With the line containing "of 1.08 J/m²." as the first and the final line of the entries as the last, repeat exactly the lines in that span, including both.

Stored data entries
○ ○ ○ ○ ○ ○ ○

Properties predicted by machine learning for real and hypothetical materials (not simulated directly):

Q: What does ML-r²SCAN with hybrid band edges give for NdO1.09N0.27 on 4H-SiC (remark: a learned potential made the glass; this method failed a lab check; 4f levels left out)?
A: The conduction band offset (CBO, Nd1O1.09N0.27 minus 4H-SiC) is -0.41 eV.

Task: estimate the ML-DFT-r2SCAN result for Al2V4Ge2Ru2Pt5 (space group No. 139).
Answer: heat of formation -0.62 eV/atom

Task: estimate the ML-GW (G0W0@r²SCAN) result for CdGa2Co3Si4N10 (space group No. 1).
Answer: estimated VBM–CBM gap 2.05 eV

Q: What does ML-DFT-r2SCAN give for an amorphous SiO2/HfO2 stack with an oxide layer whose cations are 50% strontium and 50% titanium (remark: a learned potential made the glass; this method failed a lab check; the HfO2 is largely crystalline)?
A: The threshold voltage shift is -0.628 V.

Task: estimate the ML-DFT-r2SCAN result for Bi24RuSb7S48 (space group No. 1).
Answer: bulk modulus B0 23.9 GPa

Q: What does ML-DFT-r2SCAN give for Nb3S3C (space group No. 183)?
A: The intrinsic resistivity at 300 K is 151 micro-ohm cm.

Q: What does ML-r²SCAN with hybrid band edges, after melting in r²SCAN give for Al2Si2O7 on SiGe3 (remark: this method failed a lab check)?
A: The conduction band offset (CBO, Al2Si2O7 minus SiGe3) is 3.37 eV.

Task: estimate the ML-DFT-r2SCAN result for Ta on InAlAs2(110).
Answer: interfacial energy per unit area (γ_int) 0.49 J m-2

A fitted model's guesses for known or invented materials (not calculations).

Within ML-r²SCAN+rVV10, aluminum(001) on top of nickel germanide (011) (remark: this method failed a lab check) is found to have a work of separation of 2.13 J/m².

Within ML-r²SCAN+rVV10, Pt(111) on MoSi2(110) (molybdenum disilicide structure) (remark: this method failed a lab check) is found to have a work of separation of 4.66 J/m².

titanium aluminide (101) on top of tantalum carbide (110) was studied in ML-r²SCAN+rVV10 (remark: this method failed a lab check), where its work of separation equals 4.55 J/m².

Within ML-r²SCAN+rVV10, Pt$_{3}$Sn(111) on top of lanthanum oxyorthosilicate (100) (remark: this method failed a lab check) is found to have a work of separation of 1.08 J/m².

osmium(0001) on top of iridium oxide (110) was studied in ML-r²SCAN+rVV10 (remark: this method failed a lab check), where its work of separation equals 2.78 J/m².

silver(001) on top of TiO2-terminated strontium titanate (001) was studied in ML-r²SCAN+rVV10 (remark: this method failed a lab check), where its work of separation equals 0.90 J/m².

silver(111) on top of molybdenum monocarbide (10$\bar{1}$1) was studied in ML-r²SCAN+rVV10 (remark: this method failed a lab check), where its work of separation equals 2.33 J/m².

Within ML-r²SCAN+rVV10, indium(101) on top of B-terminated vanadium diboride (0001) (remark: this method failed a lab check) is found to have a work of separation of 1.88 J/m².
Properties predicted by machine learning for possibly hypothetical materials

With an ML model of a learned potential, we obtain for amorphous Si62Sc38 oxide a density ρ of 2.71 g/cc.

With an ML model of a learned potential, we obtain for amorphous yttrium lanthanum silicon oxide (Y0.45La0.32Si0.23O1.615) a density ρ of 5.03 g/cc.

Calculations on amorphous Si20.7Ta10.2Y5.5O40.7N22.9 with an ML model of a learned potential yield a density ρ of 4.78 g/cc.

With an ML model of a learned potential, we obtain for amorphous Si26.1Ti3.1Y3.1Al2.4O61.9N3.3 a density ρ of 2.57 g/cc.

○ ○ ○ ○ ○ ○ ○

* Solution to the exercise *
Within ML-r²SCAN+rVV10, Pt$_{3}$Sn(111) on top of lanthanum oxyorthosilicate (100) (remark: this method failed a lab check) is found to have a work of separation of 1.08 J/m².

osmium(0001) on top of iridium oxide (110) was studied in ML-r²SCAN+rVV10 (remark: this method failed a lab check), where its work of separation equals 2.78 J/m².

silver(001) on top of TiO2-terminated strontium titanate (001) was studied in ML-r²SCAN+rVV10 (remark: this method failed a lab check), where its work of separation equals 0.90 J/m².

silver(111) on top of molybdenum monocarbide (10$\bar{1}$1) was studied in ML-r²SCAN+rVV10 (remark: this method failed a lab check), where its work of separation equals 2.33 J/m².

Within ML-r²SCAN+rVV10, indium(101) on top of B-terminated vanadium diboride (0001) (remark: this method failed a lab check) is found to have a work of separation of 1.88 J/m².
Properties predicted by machine learning for possibly hypothetical materials

With an ML model of a learned potential, we obtain for amorphous Si62Sc38 oxide a density ρ of 2.71 g/cc.

With an ML model of a learned potential, we obtain for amorphous yttrium lanthanum silicon oxide (Y0.45La0.32Si0.23O1.615) a density ρ of 5.03 g/cc.

Calculations on amorphous Si20.7Ta10.2Y5.5O40.7N22.9 with an ML model of a learned potential yield a density ρ of 4.78 g/cc.

With an ML model of a learned potential, we obtain for amorphous Si26.1Ti3.1Y3.1Al2.4O61.9N3.3 a density ρ of 2.57 g/cc.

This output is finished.